[WHAT IS NEEDED]: Copy verbatim the block of lines in the entries below whose first line contains "Calculations on (Ca, Si)-codoped" and whose last line contains "With HSE06 on r2SCAN+rVV10 geometries, we obtain for zinc". Leave out all other lines.

[Excerpts from a dataset]:

DFT results

With r2SCAN+rVV10, we obtain for (Sr, Sn)-codoped AlN in the rocksalt structure (4.17% and 4.17% of cation sites, respectively) (no applied stress, one SQS realization with cell contents Al$_{44}$Sr$_2$Sn$_2$N$_{48}$) (remark: this method missed its lab check) a ΔE relative to wurtzite of 404.2 meV per formula unit.

Calculations on (Ca, Si)-codoped AlN in the rocksalt structure (16.7% and 16.7% of cation sites, respectively) (no applied stress, one SQS realization with cell contents Al$_{32}$Ca$_8$Si$_8$N$_{48}$) with r2SCAN+rVV10 (remark: this method missed its lab check) yield a ΔE relative to wurtzite of 416.8 meV per formula unit.

With HSE06 on r2SCAN+rVV10 geometries, we obtain for layered hexagonal (held flat) Ga0.75Sc0.25N with In on 4.17% of the cation sites (stress-free, one quasi-random Ga34Sc12In2N48 cell) (remark: not checked against measurements) a ΔE relative to wurtzite of 275.0 meV per formula unit.

With DFT-LDA, we obtain for ZB AlN containing 25% calcium and 25% silicon (cation basis) (no applied stress, one SQS realization with cell contents Al$_{24}$Ca$_{12}$Si$_{12}$N$_{48}$) (remark: not checked against measurements) a ΔE relative to wurtzite of 109.9 meV per formula unit.

Calculations on zinc blende Al0.83Sc0.17N with Ga on 50% of the cation sites (stress-free, one quasi-random Ga24Al16Sc8N48 cell) with DFT-LDA (remark: not checked against measurements) yield a ΔE relative to wurtzite of 42.7 meV per formula unit.

With HSE06 on r2SCAN+rVV10 geometries, we obtain for zinc blende AlN doped with 50% Er on the cation sites (no applied stress, one SQS realization with cell contents Al$_{24}$Er$_{24}$N$_{48}$) (remark: not checked against measurements) a ΔE relative to wurtzite of 159.3 meV per formula unit.

With r2SCAN+rVV10, we obtain for rock salt Al0.83Sc0.17N with Lu on 4.17% of the cation sites (stress-free, one quasi-random Al38Sc8Lu2N48 cell) (remark: this method missed its lab check) a ΔE relative to wurtzite of 224.1 meV per formula unit.

With DFT (PBEsol), we obtain for rock salt-type Al$_{0.67}$Sc$_{0.33}$N:Ga (25% of cations) (no applied stress, one SQS realization with cell contents Al$_{20}$Sc$_{16}$Ga$_{12}$N$_{48}$) (remark: the same calculation in r2SCAN+rVV10 missed its lab check) a ΔE relative to wurtzite of 151.2 meV per formula unit.

Calculations on rock salt-type AlN:Cr (4.17% of cations) (no applied stress, one SQS realization with cell contents Al$_{46}$Cr$_2$N$_{48}$) with DFT (PBEsol) (remark: the same calculation in r2SCAN+rVV10 missed its lab check) yield a ΔE relative to wurtzite of 132.4 meV per formula unit.

Calculations on ZB GaN containing 25% calcium and 25% hafnium (cation basis) (no applied stress, one SQS realization with cell contents Ga$_{24}$Ca$_{12}$Hf$_{12}$N$_{48}$) with DFT (PBEsol) (remark: not checked against measurements) yield a ΔE relative to wurtzite of 98.3 meV per formula unit.

Calculations on GaN:Sc (20.8 cat%), layered hexagonal structure with the layers fixed flat (no applied stress, one SQS realization with cell contents Ga$_{38}$Sc$_{10}$N$_{48}$) with DFT (PBEsol) (remark: not checked against measurements) yield a ΔE relative to wurtzite of 283.0 meV per formula unit.

With HSE06 on r2SCAN+rVV10 geometries, we obtain for the planar-constrained layered hexagonal phase of GaN with 4.17% of the cations replaced by Be and 4.17% of the anions by O (no applied stress, one SQS realization with cell contents Ga$_{46}$Be$_2$N$_{46}$O$_2$) (remark: not checked against measurements) a ΔE relative to wurtzite of 465.6 meV per formula unit.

[OUTPUT OF THE EXERCISE]:
Calculations on (Ca, Si)-codoped AlN in the rocksalt structure (16.7% and 16.7% of cation sites, respectively) (no applied stress, one SQS realization with cell contents Al$_{32}$Ca$_8$Si$_8$N$_{48}$) with r2SCAN+rVV10 (remark: this method missed its lab check) yield a ΔE relative to wurtzite of 416.8 meV per formula unit.

With HSE06 on r2SCAN+rVV10 geometries, we obtain for layered hexagonal (held flat) Ga0.75Sc0.25N with In on 4.17% of the cation sites (stress-free, one quasi-random Ga34Sc12In2N48 cell) (remark: not checked against measurements) a ΔE relative to wurtzite of 275.0 meV per formula unit.

With DFT-LDA, we obtain for ZB AlN containing 25% calcium and 25% silicon (cation basis) (no applied stress, one SQS realization with cell contents Al$_{24}$Ca$_{12}$Si$_{12}$N$_{48}$) (remark: not checked against measurements) a ΔE relative to wurtzite of 109.9 meV per formula unit.

Calculations on zinc blende Al0.83Sc0.17N with Ga on 50% of the cation sites (stress-free, one quasi-random Ga24Al16Sc8N48 cell) with DFT-LDA (remark: not checked against measurements) yield a ΔE relative to wurtzite of 42.7 meV per formula unit.

With HSE06 on r2SCAN+rVV10 geometries, we obtain for zinc blende AlN doped with 50% Er on the cation sites (no applied stress, one SQS realization with cell contents Al$_{24}$Er$_{24}$N$_{48}$) (remark: not checked against measurements) a ΔE relative to wurtzite of 159.3 meV per formula unit.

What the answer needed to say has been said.